Task to complete —
Would you reproduce every line of the material exactly?

Data for the task —
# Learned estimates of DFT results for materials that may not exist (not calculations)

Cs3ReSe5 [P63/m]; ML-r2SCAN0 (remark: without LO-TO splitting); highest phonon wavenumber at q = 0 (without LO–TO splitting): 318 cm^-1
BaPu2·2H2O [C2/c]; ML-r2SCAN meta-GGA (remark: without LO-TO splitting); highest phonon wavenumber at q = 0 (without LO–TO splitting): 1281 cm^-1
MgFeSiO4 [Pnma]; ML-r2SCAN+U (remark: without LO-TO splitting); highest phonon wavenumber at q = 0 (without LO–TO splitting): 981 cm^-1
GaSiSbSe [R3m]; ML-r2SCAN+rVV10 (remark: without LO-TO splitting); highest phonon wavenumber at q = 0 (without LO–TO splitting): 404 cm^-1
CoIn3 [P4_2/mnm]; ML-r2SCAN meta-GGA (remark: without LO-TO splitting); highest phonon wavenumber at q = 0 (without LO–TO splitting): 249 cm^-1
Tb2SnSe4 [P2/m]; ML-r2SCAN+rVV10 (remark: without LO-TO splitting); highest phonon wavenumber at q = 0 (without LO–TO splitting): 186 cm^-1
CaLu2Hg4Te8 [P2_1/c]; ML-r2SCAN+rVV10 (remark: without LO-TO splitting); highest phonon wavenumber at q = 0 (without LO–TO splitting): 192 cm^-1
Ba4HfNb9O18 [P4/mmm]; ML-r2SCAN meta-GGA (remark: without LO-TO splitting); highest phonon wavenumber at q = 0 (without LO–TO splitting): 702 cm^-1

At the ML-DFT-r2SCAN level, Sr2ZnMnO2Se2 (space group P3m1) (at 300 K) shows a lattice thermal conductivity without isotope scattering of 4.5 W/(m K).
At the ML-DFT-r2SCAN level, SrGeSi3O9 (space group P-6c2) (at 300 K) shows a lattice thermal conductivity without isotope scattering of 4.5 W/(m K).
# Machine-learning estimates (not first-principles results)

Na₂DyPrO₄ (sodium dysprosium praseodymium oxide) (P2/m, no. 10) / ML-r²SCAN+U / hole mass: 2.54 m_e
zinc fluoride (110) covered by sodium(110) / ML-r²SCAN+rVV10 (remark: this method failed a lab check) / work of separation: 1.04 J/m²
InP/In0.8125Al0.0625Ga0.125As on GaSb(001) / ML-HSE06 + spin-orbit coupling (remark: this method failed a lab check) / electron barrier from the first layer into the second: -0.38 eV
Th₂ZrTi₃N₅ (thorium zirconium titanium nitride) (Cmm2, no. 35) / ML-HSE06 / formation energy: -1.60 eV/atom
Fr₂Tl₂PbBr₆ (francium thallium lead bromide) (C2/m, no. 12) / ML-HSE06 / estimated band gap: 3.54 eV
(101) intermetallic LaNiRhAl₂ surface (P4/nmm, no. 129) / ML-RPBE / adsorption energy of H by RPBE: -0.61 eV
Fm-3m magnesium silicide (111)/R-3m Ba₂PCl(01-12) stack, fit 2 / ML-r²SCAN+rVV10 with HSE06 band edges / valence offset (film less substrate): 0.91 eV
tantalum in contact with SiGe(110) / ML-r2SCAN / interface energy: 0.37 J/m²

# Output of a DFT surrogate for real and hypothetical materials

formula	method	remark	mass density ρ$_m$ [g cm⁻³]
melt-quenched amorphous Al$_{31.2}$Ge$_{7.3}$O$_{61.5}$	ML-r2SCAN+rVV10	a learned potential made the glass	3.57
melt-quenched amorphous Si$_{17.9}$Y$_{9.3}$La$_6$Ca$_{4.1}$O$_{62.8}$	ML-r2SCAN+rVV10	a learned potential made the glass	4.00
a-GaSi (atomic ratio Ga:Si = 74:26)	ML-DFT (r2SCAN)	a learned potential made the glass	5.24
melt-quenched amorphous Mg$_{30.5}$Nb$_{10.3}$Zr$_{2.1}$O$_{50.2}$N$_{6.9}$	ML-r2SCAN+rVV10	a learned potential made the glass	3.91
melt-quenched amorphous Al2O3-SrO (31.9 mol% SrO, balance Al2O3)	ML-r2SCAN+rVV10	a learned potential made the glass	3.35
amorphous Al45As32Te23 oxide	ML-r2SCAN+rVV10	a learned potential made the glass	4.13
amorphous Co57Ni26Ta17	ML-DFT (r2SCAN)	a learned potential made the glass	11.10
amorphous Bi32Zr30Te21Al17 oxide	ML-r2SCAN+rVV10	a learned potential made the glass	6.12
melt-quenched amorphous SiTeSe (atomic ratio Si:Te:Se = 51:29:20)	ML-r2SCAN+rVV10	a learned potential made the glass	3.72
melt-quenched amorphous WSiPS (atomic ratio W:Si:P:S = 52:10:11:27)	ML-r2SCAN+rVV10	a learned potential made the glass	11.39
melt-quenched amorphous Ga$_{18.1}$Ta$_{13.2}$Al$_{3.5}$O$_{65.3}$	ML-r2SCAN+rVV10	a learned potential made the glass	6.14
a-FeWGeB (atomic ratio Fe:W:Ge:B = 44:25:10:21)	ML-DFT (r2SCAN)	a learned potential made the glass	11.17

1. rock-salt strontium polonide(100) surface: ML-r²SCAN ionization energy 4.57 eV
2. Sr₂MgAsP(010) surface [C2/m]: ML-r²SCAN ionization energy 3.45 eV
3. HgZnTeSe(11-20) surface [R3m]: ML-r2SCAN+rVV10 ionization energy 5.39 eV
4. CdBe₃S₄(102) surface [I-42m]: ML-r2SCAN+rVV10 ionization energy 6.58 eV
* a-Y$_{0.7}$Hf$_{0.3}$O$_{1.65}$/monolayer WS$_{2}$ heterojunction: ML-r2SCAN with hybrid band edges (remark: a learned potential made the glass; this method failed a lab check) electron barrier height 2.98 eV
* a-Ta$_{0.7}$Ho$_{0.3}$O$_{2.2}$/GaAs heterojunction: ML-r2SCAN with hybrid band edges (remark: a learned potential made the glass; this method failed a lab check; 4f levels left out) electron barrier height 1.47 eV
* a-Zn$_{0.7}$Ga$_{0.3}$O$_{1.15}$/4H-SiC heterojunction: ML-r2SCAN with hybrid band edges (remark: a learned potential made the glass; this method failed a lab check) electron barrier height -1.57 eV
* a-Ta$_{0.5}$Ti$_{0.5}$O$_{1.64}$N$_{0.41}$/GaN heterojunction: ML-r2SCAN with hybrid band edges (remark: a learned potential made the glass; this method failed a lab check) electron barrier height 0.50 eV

Finished task —
# Learned estimates of DFT results for materials that may not exist (not calculations)

Cs3ReSe5 [P63/m]; ML-r2SCAN0 (remark: without LO-TO splitting); highest phonon wavenumber at q = 0 (without LO–TO splitting): 318 cm^-1
BaPu2·2H2O [C2/c]; ML-r2SCAN meta-GGA (remark: without LO-TO splitting); highest phonon wavenumber at q = 0 (without LO–TO splitting): 1281 cm^-1
MgFeSiO4 [Pnma]; ML-r2SCAN+U (remark: without LO-TO splitting); highest phonon wavenumber at q = 0 (without LO–TO splitting): 981 cm^-1
GaSiSbSe [R3m]; ML-r2SCAN+rVV10 (remark: without LO-TO splitting); highest phonon wavenumber at q = 0 (without LO–TO splitting): 404 cm^-1
CoIn3 [P4_2/mnm]; ML-r2SCAN meta-GGA (remark: without LO-TO splitting); highest phonon wavenumber at q = 0 (without LO–TO splitting): 249 cm^-1
Tb2SnSe4 [P2/m]; ML-r2SCAN+rVV10 (remark: without LO-TO splitting); highest phonon wavenumber at q = 0 (without LO–TO splitting): 186 cm^-1
CaLu2Hg4Te8 [P2_1/c]; ML-r2SCAN+rVV10 (remark: without LO-TO splitting); highest phonon wavenumber at q = 0 (without LO–TO splitting): 192 cm^-1
Ba4HfNb9O18 [P4/mmm]; ML-r2SCAN meta-GGA (remark: without LO-TO splitting); highest phonon wavenumber at q = 0 (without LO–TO splitting): 702 cm^-1

At the ML-DFT-r2SCAN level, Sr2ZnMnO2Se2 (space group P3m1) (at 300 K) shows a lattice thermal conductivity without isotope scattering of 4.5 W/(m K).
At the ML-DFT-r2SCAN level, SrGeSi3O9 (space group P-6c2) (at 300 K) shows a lattice thermal conductivity without isotope scattering of 4.5 W/(m K).
# Machine-learning estimates (not first-principles results)

Na₂DyPrO₄ (sodium dysprosium praseodymium oxide) (P2/m, no. 10) / ML-r²SCAN+U / hole mass: 2.54 m_e
zinc fluoride (110) covered by sodium(110) / ML-r²SCAN+rVV10 (remark: this method failed a lab check) / work of separation: 1.04 J/m²
InP/In0.8125Al0.0625Ga0.125As on GaSb(001) / ML-HSE06 + spin-orbit coupling (remark: this method failed a lab check) / electron barrier from the first layer into the second: -0.38 eV
Th₂ZrTi₃N₅ (thorium zirconium titanium nitride) (Cmm2, no. 35) / ML-HSE06 / formation energy: -1.60 eV/atom
Fr₂Tl₂PbBr₆ (francium thallium lead bromide) (C2/m, no. 12) / ML-HSE06 / estimated band gap: 3.54 eV
(101) intermetallic LaNiRhAl₂ surface (P4/nmm, no. 129) / ML-RPBE / adsorption energy of H by RPBE: -0.61 eV
Fm-3m magnesium silicide (111)/R-3m Ba₂PCl(01-12) stack, fit 2 / ML-r²SCAN+rVV10 with HSE06 band edges / valence offset (film less substrate): 0.91 eV
tantalum in contact with SiGe(110) / ML-r2SCAN / interface energy: 0.37 J/m²

# Output of a DFT surrogate for real and hypothetical materials

formula	method	remark	mass density ρ$_m$ [g cm⁻³]
melt-quenched amorphous Al$_{31.2}$Ge$_{7.3}$O$_{61.5}$	ML-r2SCAN+rVV10	a learned potential made the glass	3.57
melt-quenched amorphous Si$_{17.9}$Y$_{9.3}$La$_6$Ca$_{4.1}$O$_{62.8}$	ML-r2SCAN+rVV10	a learned potential made the glass	4.00
a-GaSi (atomic ratio Ga:Si = 74:26)	ML-DFT (r2SCAN)	a learned potential made the glass	5.24
melt-quenched amorphous Mg$_{30.5}$Nb$_{10.3}$Zr$_{2.1}$O$_{50.2}$N$_{6.9}$	ML-r2SCAN+rVV10	a learned potential made the glass	3.91
melt-quenched amorphous Al2O3-SrO (31.9 mol% SrO, balance Al2O3)	ML-r2SCAN+rVV10	a learned potential made the glass	3.35
amorphous Al45As32Te23 oxide	ML-r2SCAN+rVV10	a learned potential made the glass	4.13
amorphous Co57Ni26Ta17	ML-DFT (r2SCAN)	a learned potential made the glass	11.10
amorphous Bi32Zr30Te21Al17 oxide	ML-r2SCAN+rVV10	a learned potential made the glass	6.12
melt-quenched amorphous SiTeSe (atomic ratio Si:Te:Se = 51:29:20)	ML-r2SCAN+rVV10	a learned potential made the glass	3.72
melt-quenched amorphous WSiPS (atomic ratio W:Si:P:S = 52:10:11:27)	ML-r2SCAN+rVV10	a learned potential made the glass	11.39
melt-quenched amorphous Ga$_{18.1}$Ta$_{13.2}$Al$_{3.5}$O$_{65.3}$	ML-r2SCAN+rVV10	a learned potential made the glass	6.14
a-FeWGeB (atomic ratio Fe:W:Ge:B = 44:25:10:21)	ML-DFT (r2SCAN)	a learned potential made the glass	11.17

1. rock-salt strontium polonide(100) surface: ML-r²SCAN ionization energy 4.57 eV
2. Sr₂MgAsP(010) surface [C2/m]: ML-r²SCAN ionization energy 3.45 eV
3. HgZnTeSe(11-20) surface [R3m]: ML-r2SCAN+rVV10 ionization energy 5.39 eV
4. CdBe₃S₄(102) surface [I-42m]: ML-r2SCAN+rVV10 ionization energy 6.58 eV
* a-Y$_{0.7}$Hf$_{0.3}$O$_{1.65}$/monolayer WS$_{2}$ heterojunction: ML-r2SCAN with hybrid band edges (remark: a learned potential made the glass; this method failed a lab check) electron barrier height 2.98 eV
* a-Ta$_{0.7}$Ho$_{0.3}$O$_{2.2}$/GaAs heterojunction: ML-r2SCAN with hybrid band edges (remark: a learned potential made the glass; this method failed a lab check; 4f levels left out) electron barrier height 1.47 eV
* a-Zn$_{0.7}$Ga$_{0.3}$O$_{1.15}$/4H-SiC heterojunction: ML-r2SCAN with hybrid band edges (remark: a learned potential made the glass; this method failed a lab check) electron barrier height -1.57 eV
* a-Ta$_{0.5}$Ti$_{0.5}$O$_{1.64}$N$_{0.41}$/GaN heterojunction: ML-r2SCAN with hybrid band edges (remark: a learned potential made the glass; this method failed a lab check) electron barrier height 0.50 eV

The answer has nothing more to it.